TO DO ▸ Go through the data below and return each line containing the word "upper".

+ + + + + + +

Every entry in this file is a machine-learned estimate of what the listed functional would return, not a calculated or measured result. Some random noise has been added.

When an overlayer of Au(111) on Ti-ended aluminium diboride-type TiB2(0001) with Cl at 0.14 monolayer coverage at the buried interface (remark: this method has passed no lab check, and failed one on pairs that react) is treated with estimated r2SCAN+rVV10, the work of separation (relaxed, with the impurity staying on whichever surface gives the lower energy) is 3.48 J/m².
For the Fe(110)/Zr-ended ZrB2(0001) (aluminium diboride structure) interface after the addition of 3.8e14 F atoms per square centimetre (remark: not checked against measurements), estimated r2SCAN gives the work of separation after relaxation as 2.46 J/m2.
Note that the estimated r2SCAN+rVV10 relaxed work of separation for the Ir(111)-on-rutile-type TiO2(101) interface carrying Mn at an areal density of 12.0 nm^-2 (remark: this method failed a lab check: a work of adhesion's change between two substrates) is 2.69 J/m2.
The separation energy per unit area (after relaxation, impurity kept on the side that minimizes the energy) obtained with estimated r2SCAN+rVV10 for an interface holding a sheet density of 7.4e14 Si atoms per cm² between Cu(111) and SnO2(101) (rutile structure) (remark: this method failed a lab check: a work of adhesion's change between two substrates) is about 2.4 J/m².
For rutile-type TiO2(110) covered first with Ti at 3/4 monolayer coverage and then with Pd(001) (remark: this method failed a lab check: a work of adhesion's change between two substrates), the relaxed interfacial work of separation at the estimated r2SCAN+rVV10 level of theory is 3.76 J/m².
If estimated r2SCAN is used for the Rh(111)/PtSi(011) (MnP structure) interface after the addition of 12.2 atoms of H per square nanometre (remark: not checked against measurements), the resulting interfacial work of separation is about 1.7 J/m2.
At the estimated r2SCAN+rVV10 level, the relaxed adhesion energy (work per area to split the interface, minimized over which surface keeps the impurity) for the interface between Be(0001) and Ti-ended TiB2(0001) (aluminium diboride structure) containing Cl at 6.3 atoms per nm² (remark: this method has passed no lab check, and failed one on pairs that react) is 0.7 J/m².
Our estimated r2SCAN estimate of the work of separation for NiAl(110) on CoSi2(111) (fluorite structure) with O impurities at 5.1e14 cm⁻² where the two meet (remark: not checked against measurements) is about 1.55 J/m2.
Estimated r2SCAN+rVV10 predicts the film-substrate work of separation (including relaxation, with the impurity remaining on the surface where it is more stable) for Pd(001) in contact with rutile-type RuO2(110) across an interface containing 1.2e15 Zr atoms per square centimetre (remark: this method has passed no lab check, and failed one on pairs that react) to be 5.2 J/m².
For the relaxed adhesion energy (work per area to split the interface, minimized over which surface keeps the impurity) of Al(111) bonded to CrB-type TaB(101) with N at a dose of 4.2e14 cm^-2 in between (remark: this method has passed no lab check, and failed one on pairs that react), estimated r2SCAN+rVV10 yields about 2.73 J/m².
Using estimated r2SCAN, we find that the work of separation (relaxed separated slabs minus the joined interface, per unit area, with the impurity on its preferred side) for TiAl(101) on baddeleyite-type HfO2(-111) with an amount of H equivalent to 0.25 ML between them (remark: not checked against measurements) is about 1.1 J/m2.
Within estimated r2SCAN, the impurity-modified work of separation for an interface holding an amount of O equivalent to 0.67 ML between Sn(100) and B-ended aluminium diboride-type ScB2(0001) (remark: not checked against measurements) comes to 0.4 J/m².
Estimated by a model fitted to DFT

crystal & symmetry & system & method & remark & result \\
\hline
YOF & R-3m & migration of interstitial tungsten, rhombohedral, charge +6 & ML-estimated HSE06 & - & rate-limiting migration barrier 2.44 eV \\
wurtzite AlN & - & single Li interstitial in the first coordination shell of interstitial Al & estimated HSE06 & - & binding energy, neutral complex from neutral partners 2.1 eV \\
2H-WS2 & P63/mmc & Sn_W-V_W pair & ML-HSE06 & shallow levels aren't counted & position of the 0/-1 level above the VBM 0.24 eV \\
MgO & - & N atom at an interstitial site carrying total charge 0, rock-salt & ML-HSE06 & - & activation energy for migration 1.34 eV \\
These calculated values have been blurred a little, so none is exact

compound  case  method  remark  transition level above valence band (+2/+1) [eV]
m-HfO$_2$  complex of a N dopant on an O site and a La dopant on a Hf site  approximate HSE06  La_Hf–N_O(+2) has rearranged away from the named sites; the host may rearrange around La_Hf–N_O(+2); La_Hf–N_O(+1) has rearranged away from the named sites; the host may rearrange around La_Hf–N_O(+1)  1.42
Estimated by a model fitted to DFT

{"formula": "hexagonal NbN (10-12)/trigonal La2O2S (0001) interface", "xc": "ML-predicted r2SCAN+rVV10", "remark": "this method failed a lab check: work of separation", "work of separation [J/m²]": 2.15}
{"formula": "B-ended aluminium diboride-type AlB2 (0001) covered by Pt (111)", "xc": "ML-predicted r2SCAN+rVV10", "remark": "this method has passed no lab check, and failed one on pairs that react", "work of separation [J/m²]": 3.05}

Approximate values: calculated results with some random noise added.

Applied to a defect pair of substitutional N on the O site and an O vacancy in HfSiO4 (I41/amd), approximate PBE0 gives the transition level above valence band (+1/-1) as 4.6 eV.
When a defect pair of substitutional B on the Si site and antisite Si on the Hf sublattice in zircon-type HfSiO4 is treated with approximate HSE, the binding energy (positive if they attract) (between neutral defects) is 1.5 eV.
With the approximate r2SCAN+rVV10 functional, the work of separation for Ag(001) on PtSi(210) (MnP structure) works out to about 2.43 J/m².
For an O interstitial in bixbyite In2O3, approximate HSE gives the transition level above valence band (+1/0) as 1.00 eV.
This section concerns vacancy-assisted diffusion of substitutional Ga on Ti sites in Ti (P63/mmc, hcp), whose solute-vacancy binding energy (positive if they attract) in approximate r²SCAN is -0.01 eV.
The approximate r2SCAN+rVV10 with HSE06 band edges result for the conduction offset (film less substrate) of Cmcm Sr2Ta2O7(010) on Fd-3m Ge(110) is -0.48 eV.
The approximate HSE data give the binding energy (positive if they attract) (between neutral defects) for a defect pair of substitutional B on the Mg site and substitutional Na on the Mg site in periclase (MgO) as 6.32 eV.
Note on ZrNBr on MoSe2: electron barrier from the lower sheet into the upper with approximate r2SCAN+rVV10 with HSE06 band edges is -0.4 eV.
The approximate r²SCAN metastable transition level above valence band (+1/0) for a defect pair of substitutional N on the O site and substitutional Nb on the Zr site in m-ZrO2 is about 0.35 eV.
Entry for substitutional Pb on Ge or Si sites at the Si0.5Ge0.5/Si(111) interface (1.95×10¹⁴ per cm²) (remark: the alloy is an ordered stand-in): approximate HSE segregation energy (from the interior of Si) = -0.1 eV.
The approximate HSE value of the binding energy (positive if they attract) (Fermi level at the conduction band's bottom) for an oxygen–zinc divacancy in wurtzite ZnO (P63mc) is about 1.05 eV.
System: vacancy-assisted diffusion of substitutional Pd on Pt sites in Pt (Fm-3m, fcc); functional: approximate r²SCAN; activation energy of diffusion: about 1.63 eV.
Approximate r2SCAN+rVV10 predicts the work of separation for the cubic CoSi2(110)/pyroxene-type BiGaO3(001) interface (remark: this method failed a lab check: work of separation) to be 2.0 J/m².
Going by approximate r2SCAN+rVV10 with HSE06 band edges, the electron barrier for rutile-structured GeO2(101) covered by Ir(111) should be about 0.87 eV.
For reference, the approximate r²SCAN migration barrier (in all three dimensions) for vacancy-assisted diffusion of substitutional Mg on Zn sites in ZnTe (F-43m, zinc-blende, doubly negative) is 1.83 eV.
Modelling selenium substituted for arsenic at the interface of Al0.25Ga0.75As grown on GaAs(001) (1.56×10¹⁴ per cm²) with approximate r²SCAN, one finds that the segregation energy (from the interior of GaAs) is -0.07 eV.

Machine-learning estimates, not calculations

When the Cl–Mn complex (Cl_i–Mn_i) in Si (silicon) is calculated with ML-estimated hybrid DFT (HSE06), the binding energy (positive if they attract) (between neutral defects) is 1.31 eV.

We ran estimated hybrid DFT (HSE06) on diffusion of interstitial K in cubic BN (boron nitride) (space group F-43m) (zinc-blende, charge state +1) and found that its migration barrier is 1.76 eV.

We ran estimated hybrid DFT (HSE06) on the F–Ni complex (F_i–Ni_i) in AlAs (aluminum arsenide) and found that its binding energy (positive if they attract) (Fermi level at mid-gap) is 0.29 eV.

When the C–Li complex (C_Al–Li_Al) in sapphire (aluminium oxide) is calculated with estimated hybrid DFT (HSE06), the binding energy (positive if they attract) (C_Al(-3) + Li_Al(-2) + 2 e⁻ → C_Al–Li_Al(-7)) is -1.24 eV.

When the Re–O complex (Re_Hf–O_i) in monoclinic hafnium dioxide is calculated with estimated hybrid DFT (HSE06) (remark: shallow levels aren't counted), the transition level above valence band (+3/+1) is 1.52 eV.

When the vacancy–Fe complex (v_O–Fe_i) in rutile stannic oxide (space group P4_2/mnm) is calculated with ML-predicted hybrid DFT (HSE06), the binding energy (positive if they attract) (v_O(0) + Fe_i(+1) → v_O–Fe_i(+1)) is 0.94 eV.

When C on Al's site next to Sn on Al's site in wurtzite AlN (space group P63mc) is calculated with ML-hybrid DFT (HSE06) (remark: shallow levels aren't counted), the transition level above valence band (-3/-4) is 5.23 eV.

We ran estimated DFT (r2SCAN) on the N–vacancy pair moving on the Si sublattice in cubic SiC (silicon carbide) (space group F-43m) (3C, charge state 0) and found that its migration barrier is 6.18 eV.

When the Ga–S complex (Ga_O–S_O) in MgO (magnesia) is calculated with ML-hybrid DFT (HSE06), the binding energy (positive if they attract) (Fermi level at the conduction band's bottom) is 0.52 eV.

We ran ML-predicted hybrid DFT (HSE06) on the La–vacancy complex (La_W–v_W) in 2H-tungsten diselenide and found that its binding energy (positive if they attract) (La_W(-1) + v_W(0) → La_W–v_W(-1)) is 1.98 eV.

When the Re–Ta complex (Re_Mo–Ta_Mo) in 2H-molybdenum(IV) sulfide (space group P6_3/mmc) is calculated with ML-estimated hybrid DFT (HSE06), the binding energy (positive if they attract) (Re_Mo(0) + Ta_Mo(-1) → Re_Mo–Ta_Mo(-1)) is -0.06 eV.

When N on Ge's site next to Te on Ge's site in diamond-cubic Ge (space group Fd-3m) is calculated with estimated hybrid DFT (HSE06), the binding energy (positive if they attract) (Fermi level at the conduction band's bottom) is 1.77 eV.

Approximate values: calculated results with some random noise added.

As for a bilayer with MoSTe on top of Mo0.75W0.25S2 (remark: this method failed a lab check: barrier for holes), the VBO (Mo0.75W0.25S2 relative to MoSTe) with approximate r2SCAN+rVV10 with HSE06 band edges comes out at about -1.0 eV.
The short answer is that the approximate r2SCAN meta-GGA Em in the (0 0 1) plane (upper bound) for F migration by the interstitial mechanism in Al2O3 (C2/m, θ-phase, charge -1) is 1.88 eV.
Property: E_bind (Ga_Al^{0} + La_Al^{0} → (Ga_Al–La_Al)^{0}, isolated defects minus complex); system: a defect pair of Ga incorporated on the Al sublattice and La incorporated on the Al sublattice in α-Al2O3 (R-3c); approximate PBE0 value: about -0.04 eV.
Turning to F on O's site next to Ge on Zr's site in monoclinic ZrO2 (P21/c), the approximate r2SCAN meta-GGA minimum computed energy of the pair at 3.96 Å relative to the pair at its shortest separation (total charge +1) amounts to 0.13 eV.

Calculated results with some random noise added

{"compound": "ordered ferroelectric Hf0.5Zr0.5O2", "space_group": "#7", "system": "diffusion of interstitial Ga, q = +3", "method": "approximate HSE06", "migration energy (E_m) parallel to [1 0 0] [eV]": 2.47}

Surrogate-model predictions

When RuTe₂(100) covered by ScPtSb(100) is calculated with ML-estimated r2SCAN+rVV10, the work per unit area to separate the interface into two free surfaces is 1.5 J/m².
We ran ML-estimated r2SCAN+rVV10 on P42/n Zr3Si(100) on I41/amd BaCu2O2(001) (remark: this method failed a lab check: work of separation) and found that its work per unit area to separate the interface into two free surfaces is 2.9 J/m².
We ran ML-estimated r2SCAN+rVV10 on Fm-3m Au(111) on Fm-3m Cu(110) and found that its work per unit area to separate the interface into two free surfaces is 2.9 J/m².
We ran ML-estimated r2SCAN+rVV10 on SrIn₂P₂(0001) covered by RbTmS₂(0001) and found that its work per unit area to separate the interface into two free surfaces is 0.3 J/m².
When Ba(110) on a fluorite-structured SrF₂(111) substrate is calculated with ML-estimated r2SCAN+rVV10 (remark: this method failed a lab check: a work of adhesion's change between two substrates), the reversible work per unit area to separate the interface into two free surfaces is 0.4 J/m².
When Cm ScAl3N4(010) [wurtzite (11-20)] on Cmc21 Si2N2O(100) is calculated with ML-estimated r2SCAN+rVV10, the work per unit area to separate the interface into two free surfaces is 3.5 J/m².
We ran ML-estimated r2SCAN+rVV10 on Ga(010) on a ζ-Fe2N-structured Mo₂C(111) substrate (remark: this method has passed no lab check, and failed one on pairs that react) and found that its reversible work per unit area to separate the interface into two free surfaces is 3.1 J/m².
We ran ML-estimated r2SCAN+rVV10 on CaTiO₃(100) covered by Ti₅Al₂C₃(0001) (remark: this method failed a lab check: work of separation) and found that its work per unit area to separate the interface into two free surfaces is 2.9 J/m².
We ran ML-estimated r2SCAN+rVV10 on I4/mcm Ta2Ni(211) on R-3m Bi(0001) and found that its work per unit area to separate the interface into two free surfaces is 2.1 J/m².
When Fm-3m Cu(111) on P-3m1 Co2AlSi2(11-20) is calculated with ML-estimated r2SCAN+rVV10, the work per unit area to separate the interface into two free surfaces is 3.2 J/m².
When Tm(0001) covered by TiRu(100) is calculated with ML-estimated r2SCAN+rVV10, the work per unit area to separate the interface into two free surfaces is 4.3 J/m².
We ran ML-estimated r2SCAN+rVV10 on ZnRh₂O₄(110) covered by Fe₃O₄(110) (remark: this method failed a lab check: work of separation) and found that its work per unit area to separate the interface into two free surfaces is 2.5 J/m².
We ran ML-estimated r2SCAN+rVV10 on Pd₁₃Te₃(111) covered by Fe₄N(111) and found that its work per unit area to separate the interface into two free surfaces is 3.5 J/m².
When P63/mmc Ti3SiC2(0001) on Im-3m Na(111) is calculated with ML-estimated r2SCAN+rVV10, the work per unit area to separate the interface into two free surfaces is 1.4 J/m².
We ran ML-estimated r2SCAN+rVV10 on CoPt(100) covered by Ti₅Si₃(10-10) and found that its work per unit area to separate the interface into two free surfaces is 5.2 J/m².
We ran ML-estimated r2SCAN+rVV10 on R-3m Sb2Te3(0001) on R-3m RbSmSe2(0001) and found that its work per unit area to separate the interface into two free surfaces is 0.3 J/m².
Surrogate-model predictions

Compound; Functional; Remark; W_sep [J m-2]
P-6m2 TaN(10-10) deposited on P-6m2 WC(10-11); ML-estimated r2SCAN+rVV10; -; 3.7
Fm-3m Al(100) deposited on P6_3/mmc ZrNi3(10-10); ML-estimated r2SCAN+rVV10; -; 4
fluorite-structured CaF2(110) with a CoAl(110) overlayer; ML-estimated r2SCAN+rVV10; this method failed a lab check: a work of adhesion's change between two substrates; 0.6
Pnma TlAgTe(001) deposited on P6_3/mmc Na3As(10-10); ML-estimated r2SCAN+rVV10; -; 0.8
aluminium diboride-structured ScB2(10−11) with a Ba(110) overlayer; ML-estimated r2SCAN+rVV10; this method has passed no lab check, and failed one on pairs that react; 1.5
Be(0001) on Ta2C(01−11) (anti-CdI2 structure); ML-estimated r2SCAN+rVV10; this method has passed no lab check, and failed one on pairs that react; 3.7
Fm-3m ScSb(100) deposited on Fm-3m PbS(100); ML-estimated r2SCAN+rVV10; this method failed a lab check: work of separation; 1.2
Pmmn Cu3Sn(021) deposited on Fm-3m SrS(100); ML-estimated r2SCAN+rVV10; this method failed a lab check: work of separation; 0.9
Fm-3m Co2MnGe(110) on Cmce CoGe2(111); ML-estimated r2SCAN+rVV10; -; 3
Pnma Ir3Si4(100) on Pm-3m KTaO3(100); ML-estimated r2SCAN+rVV10; this method failed a lab check: work of separation; 1.3
Pnma LaRhO3(001) deposited on F-43m AlP(110); ML-estimated r2SCAN+rVV10; -; 2.6
Fd-3m LaMg2(100) deposited on Pm-3m RbCaF3(110); ML-estimated r2SCAN+rVV10; this method failed a lab check: work of separation; 0.8
P42/mnm SnO2(101) on R3m MoS2(0001); ML-estimated r2SCAN+rVV10; -; 0.4
Fm-3m Fe3Si(111) on P63/mmc Ho(10-11); ML-estimated r2SCAN+rVV10; -; 3.6
P-62m SrAs(10-10) deposited on Pnnm In4Se3(010); ML-estimated r2SCAN+rVV10; -; 0.6
P63/mmc TiSe(10-10) on Pnma NiSi(001); ML-estimated r2SCAN+rVV10; -; 1.7
P42/mnm CoGa3(111) on R-3c Cr2O3(0001); ML-estimated r2SCAN+rVV10; this method failed a lab check: work of separation; 1.8
P6/mmm YbSi2(11-20) deposited on Fm-3m Co(110); ML-estimated r2SCAN+rVV10; -; 3
P42/mnm IrO2(100) on Pm-3m YZn(110); ML-estimated r2SCAN+rVV10; -; 4.7
I4/mcm Ta2Ni(211) deposited on Pnma LaScO3(111); ML-estimated r2SCAN+rVV10; this method failed a lab check: work of separation; 2.4
Cmcm LaRh(010) deposited on Pm-3m YPt3(100); ML-estimated r2SCAN+rVV10; -; 3.8
Pm-3m RuAl(100) deposited on P-3m1 SrZn2P2(0001); ML-estimated r2SCAN+rVV10; this method failed a lab check: work of separation; 3.3
I4/mmm BaO2(001) deposited on Fm-3m SrSe(100); ML-estimated r2SCAN+rVV10; -; 0.5
P6/mmm CoSn(10-10) deposited on F-43m GaSb(111)B; ML-estimated r2SCAN+rVV10; this method failed a lab check: work of separation; 1.7
Immm V3B4(112) deposited on Im-3m Na(100); ML-estimated r2SCAN+rVV10; -; 1.2
orthorhombic perovskite-structured NaTaO3(001) with a Tl(0001) overlayer; ML-estimated r2SCAN+rVV10; this method failed a lab check: a work of adhesion's change between two substrates; 0.4
C2/m NbAs2(20-1) on P63mc CdSe(10-10); ML-estimated r2SCAN+rVV10; this method failed a lab check: work of separation; 0.8
P4/nmm CaHBr(001) deposited on Pnma Sb2S3(101); ML-estimated r2SCAN+rVV10; -; 0.2
Fm-3m Co2FeAl(110) deposited on Pnnm Pd2B(010); ML-estimated r2SCAN+rVV10; -; 3.5
Ru(0001) on RuB2(210) (ruthenium diboride structure); ML-estimated r2SCAN+rVV10; this method has passed no lab check, and failed one on pairs that react; 4.3
Fd-3m ZrW2(111) deposited on P3_121 BeF2(10-11); ML-estimated r2SCAN+rVV10; this method failed a lab check: work of separation; 1.2
Pnma PtSi(101) deposited on Pm-3m CsPbCl3(110); ML-estimated r2SCAN+rVV10; this method failed a lab check: work of separation; 0.7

Estimated by a model fitted to DFT

Crystal & Theory & Interfacial work of separation [J m⁻²] \\
\hline
RuS2(100) grown on MgIn2S4(100) & ML-estimated r²SCAN+rVV10 & 0.62 \\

+ + + + + + +

EXERCISE SOLUTION ▸
Note on ZrNBr on MoSe2: electron barrier from the lower sheet into the upper with approximate r2SCAN+rVV10 with HSE06 band edges is -0.4 eV.
The short answer is that the approximate r2SCAN meta-GGA Em in the (0 0 1) plane (upper bound) for F migration by the interstitial mechanism in Al2O3 (C2/m, θ-phase, charge -1) is 1.88 eV.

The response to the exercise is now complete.